> _Exercise aim_
Examine every line of the listing below. Count those containing "cohesive" and state only the result.
Start of Data for review
Simulation summary

[HSE06] monoclinic C6H5O4N2F (space group P21/c, no. 14): calculated band gap = 4.54 eV
[r2SCAN] triclinic Ca7PtSn16O32 (space group P1, no. 1): bulk elastic modulus = 77 GPa
[HSE06+D3] YAu3(NO2)4(NO3)16 (space group P-1): calculated band gap = 3.48 eV
[HSE06] hexagonal Tl3(CO3)F (space group P63/m, no. 176): calculated smallest direct gap = 3.91 eV, bandgap calculated with spin–orbit coupling (SOC) = 3.33 eV
[r2SCAN+rVV10] orthorhombic Ca3Cu4Ge4 (space group Immm, no. 71): modulus of elasticity in shear = 53 GPa, E-modulus = 130 GPa
[r2SCAN+rVV10] tetragonal MgHg2CdTe4 (space group I-42m, no. 121), (102) slab: surface energy σ = 0.34 J m-2
[r2SCAN] Hf5AgSn3 (space group P63/mcm): enthalpy of formation = -0.36 eV per atom
[r2SCAN] tetragonal YCu6Si2 (space group P4/mmm, no. 123): enthalpy of formation = -0.31 eV per atom
[r2SCAN] monoclinic CaY2Se4 (space group P2/m, no. 10): enthalpy of formation = -2.22 eV per atom
[r2SCAN+rVV10] tetragonal Cd4BeTe5 (space group I-4, no. 82), (132) slab: electron affinity (semilocal DFT) = 3.97 eV, ionisation energy I at the semilocal level = 5.53 eV
[r2SCAN] orthorhombic Y20CoSi11 (space group Amm2, no. 38): D_calc = 4.51 g/cm3, energy above the convex hull of competing phases = 21 meV atom⁻¹, cohesive energy = 5.03 eV per atom, density of states at the Fermi energy = 0.46 per eV per atom
[r2SCAN+rVV10] monoclinic Cd2InBi5 (space group C2/m, no. 12): D_calc = 9.36 g/cm3, energy above the convex hull of competing phases = 107 meV atom⁻¹, cohesive energy = 2.16 eV per atom, density of states at the Fermi energy = 0.46 per eV per atom
[r2SCAN] rhombohedral Li4Sc2O5 (space group R3m, no. 160): enthalpy of formation = -2.83 eV per atom
[r2SCAN] tetragonal double perovskite Sr2GaSbO6, (121) slab (remark: may be polar): surface energy σ = 1.36 J m-2
[r2SCAN] triclinic Mn4Al11 (space group P-1, no. 2): √⟨v_F²⟩ = 3.28 10⁵ m/s, a-axis plasma frequency = 2.29 eV, Drude plasma frequency for E ∥ b = 2.89 eV, ωp (E ∥ c) = 2.30 eV
[a fit to the RPA's screening (on r2SCAN's bands)] tetragonal Na4AgCl5 (space group I4/m, no. 87): range-separation parameter μ = 1.28 Å⁻¹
End of Data for review
> _Response to the task_
2